[Assignment] I need all the entries repeated exactly as written.

Records excerpted from a collection:
Segment Open
First-principles data

formula & method & remark & result \\
\hline
(O$_2$)_i in low-density a-InGaZnO$_4$ (ρ = 5.53 g cm⁻³) & HSE06 (relaxed in HSE06) & a learned potential made the glass; not checked against measurements, and a related check on crystals missed & (0/-2) transition level SD over void-adjacent sites 0.27 eV; (0/-1) transition level SD over void-adjacent sites 0.40 eV; (-1/-2) transition level SD over void-adjacent sites 0.26 eV \\
an interstitial O2 molecule in amorphous In-Zn oxide (In:Zn = 1:5) & HSE06 (relaxed in HSE06) & a learned potential made the glass; not checked against measurements, and a related check on crystals missed; the sites that gave a value needn't be typical & (0/-2) transition level SD over void-adjacent sites 0.31 eV; (0/-1) transition level SD over void-adjacent sites 0.35 eV \\
interstitial O$_2$ in a-In$_2$O$_3$ & HSE06 (relaxed in HSE06) & a learned potential made the glass; not checked against measurements, and a related check on crystals missed & (0/-2) transition level SD over void-adjacent sites 0.28 eV; (0/-1) transition level SD over void-adjacent sites 0.47 eV; (-1/-2) transition level SD over void-adjacent sites 0.23 eV \\
interstitial O$_2$ molecule in a-InGaZnO of composition In:Ga:Zn = 1:1:2 & DD-PBE0 & a learned potential made the glass; not checked against measurements, and a related check on crystals missed & (0/-2) transition level SD over void-adjacent sites 0.25 eV; (0/-1) transition level SD over void-adjacent sites 0.23 eV; (-1/-2) transition level SD over void-adjacent sites 0.41 eV \\
molecular O$_2$ at an interstitial site in a-In-Zn-O (In:Zn atomic ratio 1:1) & DD-PBE0 & a learned potential made the glass; not checked against measurements, and a related check on crystals missed & (0/-2) transition level SD over void-adjacent sites 0.32 eV; (-1/-2) transition level SD over void-adjacent sites 0.31 eV \\
interstitial O$_2$ molecule in a-InGaZnO of composition In:Ga:Zn = 2:1:2 & HSE06 (relaxed in HSE06) & a learned potential made the glass; not checked against measurements, and a related check on crystals missed & (0/-2) transition level SD over void-adjacent sites 0.21 eV; (0/-1) transition level SD over void-adjacent sites 0.20 eV; (-1/-2) transition level SD over void-adjacent sites 0.24 eV \\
Segment Closed
[Task response]
First-principles data

formula & method & remark & result \\
\hline
(O$_2$)_i in low-density a-InGaZnO$_4$ (ρ = 5.53 g cm⁻³) & HSE06 (relaxed in HSE06) & a learned potential made the glass; not checked against measurements, and a related check on crystals missed & (0/-2) transition level SD over void-adjacent sites 0.27 eV; (0/-1) transition level SD over void-adjacent sites 0.40 eV; (-1/-2) transition level SD over void-adjacent sites 0.26 eV \\
an interstitial O2 molecule in amorphous In-Zn oxide (In:Zn = 1:5) & HSE06 (relaxed in HSE06) & a learned potential made the glass; not checked against measurements, and a related check on crystals missed; the sites that gave a value needn't be typical & (0/-2) transition level SD over void-adjacent sites 0.31 eV; (0/-1) transition level SD over void-adjacent sites 0.35 eV \\
interstitial O$_2$ in a-In$_2$O$_3$ & HSE06 (relaxed in HSE06) & a learned potential made the glass; not checked against measurements, and a related check on crystals missed & (0/-2) transition level SD over void-adjacent sites 0.28 eV; (0/-1) transition level SD over void-adjacent sites 0.47 eV; (-1/-2) transition level SD over void-adjacent sites 0.23 eV \\
interstitial O$_2$ molecule in a-InGaZnO of composition In:Ga:Zn = 1:1:2 & DD-PBE0 & a learned potential made the glass; not checked against measurements, and a related check on crystals missed & (0/-2) transition level SD over void-adjacent sites 0.25 eV; (0/-1) transition level SD over void-adjacent sites 0.23 eV; (-1/-2) transition level SD over void-adjacent sites 0.41 eV \\
molecular O$_2$ at an interstitial site in a-In-Zn-O (In:Zn atomic ratio 1:1) & DD-PBE0 & a learned potential made the glass; not checked against measurements, and a related check on crystals missed & (0/-2) transition level SD over void-adjacent sites 0.32 eV; (-1/-2) transition level SD over void-adjacent sites 0.31 eV \\
interstitial O$_2$ molecule in a-InGaZnO of composition In:Ga:Zn = 2:1:2 & HSE06 (relaxed in HSE06) & a learned potential made the glass; not checked against measurements, and a related check on crystals missed & (0/-2) transition level SD over void-adjacent sites 0.21 eV; (0/-1) transition level SD over void-adjacent sites 0.20 eV; (-1/-2) transition level SD over void-adjacent sites 0.24 eV \\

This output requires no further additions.